» What is being asked
Please find every line in the records below that contains the word "nearest", and copy it.

── Input data ──

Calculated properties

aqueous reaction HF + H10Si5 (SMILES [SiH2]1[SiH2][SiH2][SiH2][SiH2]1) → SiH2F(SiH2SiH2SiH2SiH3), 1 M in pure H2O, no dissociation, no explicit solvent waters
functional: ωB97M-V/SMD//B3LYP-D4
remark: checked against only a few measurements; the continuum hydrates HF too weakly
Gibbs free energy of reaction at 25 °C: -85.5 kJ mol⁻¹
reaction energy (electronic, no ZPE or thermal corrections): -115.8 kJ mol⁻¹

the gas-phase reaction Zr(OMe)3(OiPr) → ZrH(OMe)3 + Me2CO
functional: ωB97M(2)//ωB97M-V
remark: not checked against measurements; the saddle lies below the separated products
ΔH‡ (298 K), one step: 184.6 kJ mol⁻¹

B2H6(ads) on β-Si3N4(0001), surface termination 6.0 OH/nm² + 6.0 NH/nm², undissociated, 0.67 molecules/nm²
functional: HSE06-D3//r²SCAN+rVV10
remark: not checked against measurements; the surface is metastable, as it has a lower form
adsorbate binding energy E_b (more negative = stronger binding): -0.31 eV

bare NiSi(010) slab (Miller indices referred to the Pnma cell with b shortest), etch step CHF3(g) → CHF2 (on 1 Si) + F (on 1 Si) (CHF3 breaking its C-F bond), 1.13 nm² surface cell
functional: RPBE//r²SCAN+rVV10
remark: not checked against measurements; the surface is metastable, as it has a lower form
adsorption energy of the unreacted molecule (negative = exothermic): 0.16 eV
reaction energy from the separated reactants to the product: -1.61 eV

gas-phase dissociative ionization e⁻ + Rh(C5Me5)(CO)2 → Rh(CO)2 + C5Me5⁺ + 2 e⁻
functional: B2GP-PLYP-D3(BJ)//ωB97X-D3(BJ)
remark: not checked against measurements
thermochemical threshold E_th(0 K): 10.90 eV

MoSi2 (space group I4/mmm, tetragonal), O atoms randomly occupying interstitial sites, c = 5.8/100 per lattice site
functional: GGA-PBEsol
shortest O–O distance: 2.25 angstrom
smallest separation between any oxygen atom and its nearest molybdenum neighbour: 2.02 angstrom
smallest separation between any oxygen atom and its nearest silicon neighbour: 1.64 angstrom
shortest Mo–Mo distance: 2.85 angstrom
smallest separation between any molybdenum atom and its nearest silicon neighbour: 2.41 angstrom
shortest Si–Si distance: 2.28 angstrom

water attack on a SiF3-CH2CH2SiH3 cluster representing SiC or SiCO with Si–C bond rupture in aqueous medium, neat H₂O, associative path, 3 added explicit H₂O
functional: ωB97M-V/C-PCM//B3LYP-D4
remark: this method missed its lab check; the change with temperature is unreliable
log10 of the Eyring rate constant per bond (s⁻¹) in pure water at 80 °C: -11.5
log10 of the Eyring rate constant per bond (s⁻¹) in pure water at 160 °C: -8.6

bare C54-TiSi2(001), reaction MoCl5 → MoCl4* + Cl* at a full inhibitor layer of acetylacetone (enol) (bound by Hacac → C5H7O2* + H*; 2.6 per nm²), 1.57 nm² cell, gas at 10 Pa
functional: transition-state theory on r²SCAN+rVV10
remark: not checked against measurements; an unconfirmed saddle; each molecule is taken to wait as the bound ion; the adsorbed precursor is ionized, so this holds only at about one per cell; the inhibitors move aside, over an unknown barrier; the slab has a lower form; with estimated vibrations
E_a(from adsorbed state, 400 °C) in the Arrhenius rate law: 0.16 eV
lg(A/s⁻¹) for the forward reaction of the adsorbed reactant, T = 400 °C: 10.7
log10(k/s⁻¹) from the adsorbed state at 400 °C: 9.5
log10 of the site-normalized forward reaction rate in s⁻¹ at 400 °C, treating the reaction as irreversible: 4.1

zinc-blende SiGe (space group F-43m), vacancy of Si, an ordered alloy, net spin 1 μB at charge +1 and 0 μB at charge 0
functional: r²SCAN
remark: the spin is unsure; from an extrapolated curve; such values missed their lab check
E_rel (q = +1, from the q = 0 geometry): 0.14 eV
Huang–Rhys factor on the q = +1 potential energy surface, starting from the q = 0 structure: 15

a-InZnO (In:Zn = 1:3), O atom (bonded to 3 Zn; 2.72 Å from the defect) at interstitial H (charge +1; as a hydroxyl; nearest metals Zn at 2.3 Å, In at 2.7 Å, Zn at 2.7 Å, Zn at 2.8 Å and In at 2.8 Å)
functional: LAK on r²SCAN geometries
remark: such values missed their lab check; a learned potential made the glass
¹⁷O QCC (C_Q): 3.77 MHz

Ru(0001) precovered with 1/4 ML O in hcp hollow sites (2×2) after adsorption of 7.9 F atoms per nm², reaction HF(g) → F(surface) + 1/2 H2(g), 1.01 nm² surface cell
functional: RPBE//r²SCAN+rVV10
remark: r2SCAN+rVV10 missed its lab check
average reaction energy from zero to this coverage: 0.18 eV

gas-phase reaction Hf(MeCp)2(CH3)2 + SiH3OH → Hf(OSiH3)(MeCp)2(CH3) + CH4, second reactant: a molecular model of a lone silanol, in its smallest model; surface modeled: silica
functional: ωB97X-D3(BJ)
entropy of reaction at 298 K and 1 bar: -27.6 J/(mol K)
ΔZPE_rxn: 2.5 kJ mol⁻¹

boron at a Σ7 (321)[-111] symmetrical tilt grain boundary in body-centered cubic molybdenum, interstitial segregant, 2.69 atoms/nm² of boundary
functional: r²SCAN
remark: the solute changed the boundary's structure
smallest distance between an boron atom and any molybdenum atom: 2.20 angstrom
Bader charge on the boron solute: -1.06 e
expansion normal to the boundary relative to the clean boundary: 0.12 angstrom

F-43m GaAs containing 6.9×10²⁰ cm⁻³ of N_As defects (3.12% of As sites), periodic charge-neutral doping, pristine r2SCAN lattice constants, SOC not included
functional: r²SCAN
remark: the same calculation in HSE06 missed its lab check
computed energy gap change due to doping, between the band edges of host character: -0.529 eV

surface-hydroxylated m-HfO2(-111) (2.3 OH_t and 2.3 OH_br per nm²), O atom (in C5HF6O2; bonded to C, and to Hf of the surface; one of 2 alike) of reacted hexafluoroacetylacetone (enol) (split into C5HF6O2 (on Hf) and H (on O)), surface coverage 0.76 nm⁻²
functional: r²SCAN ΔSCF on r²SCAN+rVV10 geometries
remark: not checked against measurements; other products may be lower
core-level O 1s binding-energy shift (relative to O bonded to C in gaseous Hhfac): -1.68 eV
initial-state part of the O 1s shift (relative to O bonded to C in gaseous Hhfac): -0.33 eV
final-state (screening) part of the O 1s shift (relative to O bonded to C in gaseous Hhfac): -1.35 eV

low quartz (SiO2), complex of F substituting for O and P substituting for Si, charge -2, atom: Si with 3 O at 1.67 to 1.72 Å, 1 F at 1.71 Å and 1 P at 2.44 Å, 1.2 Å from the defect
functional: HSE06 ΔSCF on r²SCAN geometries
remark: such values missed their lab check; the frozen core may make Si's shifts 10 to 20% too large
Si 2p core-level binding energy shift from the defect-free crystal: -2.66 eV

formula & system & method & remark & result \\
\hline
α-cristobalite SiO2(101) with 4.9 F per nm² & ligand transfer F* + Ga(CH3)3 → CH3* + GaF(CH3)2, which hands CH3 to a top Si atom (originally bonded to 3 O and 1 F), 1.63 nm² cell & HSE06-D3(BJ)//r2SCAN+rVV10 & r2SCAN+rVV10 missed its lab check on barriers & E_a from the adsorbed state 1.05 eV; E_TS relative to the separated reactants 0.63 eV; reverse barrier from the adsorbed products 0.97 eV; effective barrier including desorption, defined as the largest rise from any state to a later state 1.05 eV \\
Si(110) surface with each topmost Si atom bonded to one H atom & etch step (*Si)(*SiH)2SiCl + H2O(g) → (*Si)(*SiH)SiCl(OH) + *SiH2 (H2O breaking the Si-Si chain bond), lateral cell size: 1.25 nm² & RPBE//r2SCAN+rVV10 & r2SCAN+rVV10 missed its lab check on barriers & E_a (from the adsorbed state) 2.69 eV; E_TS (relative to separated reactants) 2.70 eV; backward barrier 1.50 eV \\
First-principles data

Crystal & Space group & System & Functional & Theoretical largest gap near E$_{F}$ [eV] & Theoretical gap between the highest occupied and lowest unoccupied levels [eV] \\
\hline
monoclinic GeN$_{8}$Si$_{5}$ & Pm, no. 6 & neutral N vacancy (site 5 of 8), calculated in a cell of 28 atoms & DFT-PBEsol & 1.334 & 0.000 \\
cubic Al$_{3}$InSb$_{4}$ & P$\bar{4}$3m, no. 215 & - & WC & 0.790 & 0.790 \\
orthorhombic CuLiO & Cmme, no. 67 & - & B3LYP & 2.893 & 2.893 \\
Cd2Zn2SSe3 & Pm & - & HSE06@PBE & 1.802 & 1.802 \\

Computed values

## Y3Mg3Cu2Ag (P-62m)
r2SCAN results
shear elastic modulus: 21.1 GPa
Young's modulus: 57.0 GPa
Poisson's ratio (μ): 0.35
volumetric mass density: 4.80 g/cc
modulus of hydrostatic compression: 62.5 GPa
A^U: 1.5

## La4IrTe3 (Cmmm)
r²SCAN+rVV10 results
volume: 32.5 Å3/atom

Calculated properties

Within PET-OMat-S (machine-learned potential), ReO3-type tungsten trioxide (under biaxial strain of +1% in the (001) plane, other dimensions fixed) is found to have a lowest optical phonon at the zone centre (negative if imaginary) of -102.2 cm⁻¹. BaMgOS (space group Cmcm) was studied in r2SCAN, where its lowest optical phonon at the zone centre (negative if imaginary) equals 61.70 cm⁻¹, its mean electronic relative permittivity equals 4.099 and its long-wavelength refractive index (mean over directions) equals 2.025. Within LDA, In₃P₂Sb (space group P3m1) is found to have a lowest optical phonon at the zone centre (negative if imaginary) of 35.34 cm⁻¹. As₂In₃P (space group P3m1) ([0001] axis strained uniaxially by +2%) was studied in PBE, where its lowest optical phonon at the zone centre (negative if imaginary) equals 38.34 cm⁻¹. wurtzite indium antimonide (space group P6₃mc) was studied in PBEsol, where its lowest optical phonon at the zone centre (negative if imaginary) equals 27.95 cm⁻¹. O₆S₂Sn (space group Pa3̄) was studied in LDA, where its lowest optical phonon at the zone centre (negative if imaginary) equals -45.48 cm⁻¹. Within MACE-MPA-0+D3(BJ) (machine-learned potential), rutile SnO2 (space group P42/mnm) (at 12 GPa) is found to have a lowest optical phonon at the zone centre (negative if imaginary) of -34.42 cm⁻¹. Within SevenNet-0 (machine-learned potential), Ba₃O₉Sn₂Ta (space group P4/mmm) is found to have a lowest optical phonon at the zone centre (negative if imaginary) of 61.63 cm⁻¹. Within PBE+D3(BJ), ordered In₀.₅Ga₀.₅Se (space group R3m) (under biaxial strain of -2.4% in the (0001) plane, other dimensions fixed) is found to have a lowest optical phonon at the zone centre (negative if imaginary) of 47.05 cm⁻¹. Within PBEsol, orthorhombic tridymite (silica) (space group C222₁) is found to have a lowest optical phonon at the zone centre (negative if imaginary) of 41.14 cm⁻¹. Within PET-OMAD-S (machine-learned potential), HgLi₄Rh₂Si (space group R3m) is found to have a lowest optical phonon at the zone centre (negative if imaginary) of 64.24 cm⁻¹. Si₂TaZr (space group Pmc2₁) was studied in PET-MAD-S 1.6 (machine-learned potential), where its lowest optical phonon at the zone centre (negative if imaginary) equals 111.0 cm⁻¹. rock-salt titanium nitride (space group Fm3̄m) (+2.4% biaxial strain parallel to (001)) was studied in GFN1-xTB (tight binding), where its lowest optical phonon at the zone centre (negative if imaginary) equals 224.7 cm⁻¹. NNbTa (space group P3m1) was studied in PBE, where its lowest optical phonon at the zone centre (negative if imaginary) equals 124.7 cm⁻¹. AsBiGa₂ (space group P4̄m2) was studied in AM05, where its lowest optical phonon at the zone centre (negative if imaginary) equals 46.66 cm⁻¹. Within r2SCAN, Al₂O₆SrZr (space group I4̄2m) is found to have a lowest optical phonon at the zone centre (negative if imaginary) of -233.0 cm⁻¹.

───
── Input data ──

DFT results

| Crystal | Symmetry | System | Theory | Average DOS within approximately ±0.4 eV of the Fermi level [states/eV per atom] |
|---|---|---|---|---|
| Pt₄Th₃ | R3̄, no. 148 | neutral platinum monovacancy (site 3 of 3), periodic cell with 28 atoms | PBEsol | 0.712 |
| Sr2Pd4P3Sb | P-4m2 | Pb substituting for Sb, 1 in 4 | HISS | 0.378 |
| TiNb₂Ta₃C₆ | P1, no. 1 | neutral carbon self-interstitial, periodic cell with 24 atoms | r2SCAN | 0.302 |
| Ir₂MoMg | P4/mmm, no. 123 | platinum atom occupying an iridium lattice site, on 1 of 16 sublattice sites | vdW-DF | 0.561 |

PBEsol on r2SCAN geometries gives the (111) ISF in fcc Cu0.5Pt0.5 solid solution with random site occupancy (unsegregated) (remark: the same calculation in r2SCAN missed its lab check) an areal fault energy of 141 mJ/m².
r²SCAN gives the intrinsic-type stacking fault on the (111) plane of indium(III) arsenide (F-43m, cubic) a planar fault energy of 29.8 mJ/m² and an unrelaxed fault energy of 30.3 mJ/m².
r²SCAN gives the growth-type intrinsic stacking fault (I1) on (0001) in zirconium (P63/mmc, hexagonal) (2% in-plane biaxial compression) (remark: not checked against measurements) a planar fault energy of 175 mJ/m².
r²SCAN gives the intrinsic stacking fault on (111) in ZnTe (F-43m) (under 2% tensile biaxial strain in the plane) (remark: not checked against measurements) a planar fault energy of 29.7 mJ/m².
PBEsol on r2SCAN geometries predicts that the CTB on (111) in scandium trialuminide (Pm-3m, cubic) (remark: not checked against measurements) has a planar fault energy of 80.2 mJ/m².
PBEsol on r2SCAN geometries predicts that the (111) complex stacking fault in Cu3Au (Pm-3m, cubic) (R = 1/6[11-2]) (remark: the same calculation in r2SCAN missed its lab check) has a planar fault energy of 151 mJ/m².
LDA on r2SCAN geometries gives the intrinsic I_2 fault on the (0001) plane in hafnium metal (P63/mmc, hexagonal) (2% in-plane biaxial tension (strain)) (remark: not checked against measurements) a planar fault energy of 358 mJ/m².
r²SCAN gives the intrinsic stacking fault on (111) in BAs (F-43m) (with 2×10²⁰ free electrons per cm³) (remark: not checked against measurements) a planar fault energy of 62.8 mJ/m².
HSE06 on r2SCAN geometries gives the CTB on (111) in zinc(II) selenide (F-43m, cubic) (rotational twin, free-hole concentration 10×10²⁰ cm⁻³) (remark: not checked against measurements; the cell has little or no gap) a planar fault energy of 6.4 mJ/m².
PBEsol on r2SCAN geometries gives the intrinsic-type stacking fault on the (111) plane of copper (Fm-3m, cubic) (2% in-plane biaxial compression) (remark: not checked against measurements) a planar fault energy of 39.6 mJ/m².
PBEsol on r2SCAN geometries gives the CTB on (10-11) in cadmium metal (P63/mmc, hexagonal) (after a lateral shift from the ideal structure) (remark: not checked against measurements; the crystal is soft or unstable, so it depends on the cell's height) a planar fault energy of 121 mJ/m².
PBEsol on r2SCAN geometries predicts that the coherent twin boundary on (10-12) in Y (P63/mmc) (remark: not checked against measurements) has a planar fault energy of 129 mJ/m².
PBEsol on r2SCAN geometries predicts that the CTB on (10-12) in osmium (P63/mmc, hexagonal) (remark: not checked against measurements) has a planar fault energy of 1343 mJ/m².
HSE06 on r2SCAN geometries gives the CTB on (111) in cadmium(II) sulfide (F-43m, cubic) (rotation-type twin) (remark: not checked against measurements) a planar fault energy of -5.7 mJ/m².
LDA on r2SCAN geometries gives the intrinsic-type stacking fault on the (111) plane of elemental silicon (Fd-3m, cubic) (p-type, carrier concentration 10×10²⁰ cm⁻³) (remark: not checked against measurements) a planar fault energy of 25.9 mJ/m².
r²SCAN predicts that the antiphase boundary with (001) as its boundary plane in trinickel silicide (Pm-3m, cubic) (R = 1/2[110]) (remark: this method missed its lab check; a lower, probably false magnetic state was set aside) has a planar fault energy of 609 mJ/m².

───

» Solution to this exercise
smallest separation between any oxygen atom and its nearest molybdenum neighbour: 2.02 angstrom
smallest separation between any oxygen atom and its nearest silicon neighbour: 1.64 angstrom
smallest separation between any molybdenum atom and its nearest silicon neighbour: 2.41 angstrom
a-InZnO (In:Zn = 1:3), O atom (bonded to 3 Zn; 2.72 Å from the defect) at interstitial H (charge +1; as a hydroxyl; nearest metals Zn at 2.3 Å, In at 2.7 Å, Zn at 2.7 Å, Zn at 2.8 Å and In at 2.8 Å)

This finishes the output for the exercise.